→ **What is needed**
Copy out each line of the entries where the word "give" is present.

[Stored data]
***
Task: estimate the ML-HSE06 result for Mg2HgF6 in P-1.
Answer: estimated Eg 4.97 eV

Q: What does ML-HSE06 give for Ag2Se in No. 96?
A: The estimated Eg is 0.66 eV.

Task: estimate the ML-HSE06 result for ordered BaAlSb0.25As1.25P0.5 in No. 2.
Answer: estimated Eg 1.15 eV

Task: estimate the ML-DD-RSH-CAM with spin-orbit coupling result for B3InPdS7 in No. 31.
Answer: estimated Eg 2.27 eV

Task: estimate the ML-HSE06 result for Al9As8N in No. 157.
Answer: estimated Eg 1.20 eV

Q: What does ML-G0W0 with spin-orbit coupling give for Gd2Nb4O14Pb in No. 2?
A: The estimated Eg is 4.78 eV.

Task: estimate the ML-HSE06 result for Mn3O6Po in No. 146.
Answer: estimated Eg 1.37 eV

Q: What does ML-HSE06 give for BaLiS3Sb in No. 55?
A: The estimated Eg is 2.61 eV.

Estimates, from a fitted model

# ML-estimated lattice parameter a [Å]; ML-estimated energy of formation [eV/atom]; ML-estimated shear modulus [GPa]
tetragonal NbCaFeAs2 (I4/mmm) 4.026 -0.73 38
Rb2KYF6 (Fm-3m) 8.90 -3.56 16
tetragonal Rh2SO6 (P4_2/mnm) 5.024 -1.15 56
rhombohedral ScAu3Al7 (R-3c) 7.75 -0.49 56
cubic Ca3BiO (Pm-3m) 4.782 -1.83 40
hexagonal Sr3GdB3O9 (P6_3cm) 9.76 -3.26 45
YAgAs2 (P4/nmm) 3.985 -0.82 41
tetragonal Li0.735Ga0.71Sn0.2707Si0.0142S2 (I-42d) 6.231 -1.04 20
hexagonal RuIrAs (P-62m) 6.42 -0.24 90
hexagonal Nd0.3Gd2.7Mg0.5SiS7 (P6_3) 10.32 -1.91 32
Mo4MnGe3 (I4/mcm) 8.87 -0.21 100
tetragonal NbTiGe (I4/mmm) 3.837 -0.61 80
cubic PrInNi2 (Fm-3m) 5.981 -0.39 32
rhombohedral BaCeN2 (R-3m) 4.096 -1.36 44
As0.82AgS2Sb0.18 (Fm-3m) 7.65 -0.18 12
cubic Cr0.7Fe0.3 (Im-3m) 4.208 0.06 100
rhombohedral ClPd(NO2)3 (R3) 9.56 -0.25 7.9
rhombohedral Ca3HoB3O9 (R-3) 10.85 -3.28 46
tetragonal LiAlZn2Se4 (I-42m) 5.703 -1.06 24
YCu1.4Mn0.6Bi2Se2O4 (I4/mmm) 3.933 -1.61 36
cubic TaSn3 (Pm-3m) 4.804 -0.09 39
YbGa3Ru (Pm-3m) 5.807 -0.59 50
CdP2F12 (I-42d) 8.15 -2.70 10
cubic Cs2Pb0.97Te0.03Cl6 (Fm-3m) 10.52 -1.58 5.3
***
→ **Task response**
Q: What does ML-HSE06 give for Ag2Se in No. 96?
Q: What does ML-G0W0 with spin-orbit coupling give for Gd2Nb4O14Pb in No. 2?
Q: What does ML-HSE06 give for BaLiS3Sb in No. 55?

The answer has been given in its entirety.